_Activity:_
Only a number is wanted here: the count of lines in the entries below that include the word "crystal".

__________

Relaxed point defects in HfTiPd6 (P63/mmc)

Each is one defect in a periodic cell, named by the atoms that it adds and removes. Nearby atoms may have rearranged, and its site needn't be the most stable one. Unless it was free, the lattice is the bulk crystal's, which may come from another functional.

One interstitial Be atom (BeHf8Pd48Ti8), relaxed in r2SCAN with the lattice free:
65
Lattice="0 0 -9.1926 -5.5779 -9.6613 0 -5.5779 9.6613 0" pbc="T T T"
Pd -5.576 -4.733 -9.103
Pd -9.672 2.362 -9.103
Pd -1.48 2.362 -9.103
Pd -6.969 -4.002 -6.89
Pd -4.183 -4.002 -6.89
Ti -8.359 -1.609 -6.898
Pd -5.576 -1.634 -6.907
Ti -2.793 -1.609 -6.898
Pd -9.736 0.79 -6.89
Pd -6.989 0.813 -6.907
Pd -4.164 0.813 -6.907
Pd -1.417 0.79 -6.89
Pd -8.343 3.203 -6.89
Ti -5.576 3.211 -6.898
Pd -2.81 3.203 -6.89
Pd -6.944 5.648 -6.923
Pd -4.208 5.648 -6.923
Pd -5.576 8.017 -6.923
Ti -5.576 -6.444 -6.831
Hf -8.335 4.845 -4.658
Hf -2.818 4.845 -4.658
Hf -5.576 9.623 -4.658
Pd -5.576 -4.833 -4.628
Pd -9.759 -2.418 -4.622
Pd -6.969 -2.418 -4.601
Pd -4.183 -2.418 -4.601
Pd -8.365 -0.001 -4.601
Hf -5.576 -0.003 -4.615
Pd -2.788 -0.001 -4.601
Pd -9.759 2.412 -4.628
Pd -6.972 2.411 -4.601
Pd -4.181 2.411 -4.601
Pd -1.393 2.412 -4.628
Pd -5.576 4.827 -4.622
Pd -6.972 7.244 -4.622
Pd -5.576 -8.122 -2.394
Pd -7.03 -5.604 -2.394
Pd -4.123 -5.604 -2.394
Pd -8.372 -3.195 -2.314
Ti -5.576 -3.165 -2.321
Pd -2.78 -3.195 -2.314
Pd -9.739 -0.828 -2.314
Pd -6.989 -0.818 -2.31
Pd -4.163 -0.818 -2.31
Pd -1.413 -0.828 -2.314
Ti -8.315 1.578 -2.321
Pd -5.576 1.629 -2.31
Ti -2.838 1.578 -2.321
Pd -6.943 4.015 -2.314
Pd -4.21 4.015 -2.314
Ti -5.576 6.438 -2.31
Be -5.576 -6.444 -1.112
Pd -6.981 -2.408 -0.013
Pd -4.171 -2.408 -0.013
Pd -8.362 -0.017 -0.013
Hf -5.576 -0.003 -0.007
Pd -2.791 -0.017 -0.013
Pd -6.957 2.417 -0.013
Pd -4.196 2.417 -0.013
Hf -8.338 4.844 -0.012
Pd -5.576 4.829 -0.018
Hf -2.814 4.844 -0.012
Pd -6.97 7.243 -0.018
Pd -4.183 7.243 -0.018
Hf -5.576 9.627 -0.012

Relaxed crystal structures

Gd3MoO7 (P212121), relaxed in r2SCAN+U:
{"group": "P2_12_12_1", "cell": {"a": 7.489, "b": 7.473, "c": 10.569}, "sites": [["Gd", "4a", 0.038, 0.0134, 0.2443], ["Gd", "4a", 0.1987, 0.2535, 0.5173], ["Gd", "4a", 0.217, 0.2444, 0.9673], ["Mo", "4a", 0.004, 0.5, 0.7495], ["O", "4a", 0.0006, 0.7674, 0.3826], ["O", "4a", 0.038, 0.7483, 0.116], ["O", "4a", 0.0892, 0.2539, 0.7432], ["O", "4a", 0.1244, 0.5535, 0.6023], ["O", "4a", 0.1799, 0.9626, 0.6246], ["O", "4a", 0.1977, 0.5323, 0.8724], ["O", "4a", 0.2169, 0.961, 0.8725]]}

Na3MoO4 (P2/c), relaxed in r2SCAN+U:
{"group": "P2/c", "cell": {"a": 5.711, "b": 6.519, "c": 5.411, "beta": 110.09}, "sites": [["Na", "2e", 0, 0.1205, 0.25], ["Na", "2e", 0, 0.6226, 0.25], ["Na", "2f", 0.5, 0.8759, 0.25], ["Mo", "2f", 0.5, 0.361, 0.25], ["O", "4g", 0.2792, 0.1622, 0.0444], ["O", "4g", 0.3037, 0.4033, 0.4957]]}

__________

_Task result:_
2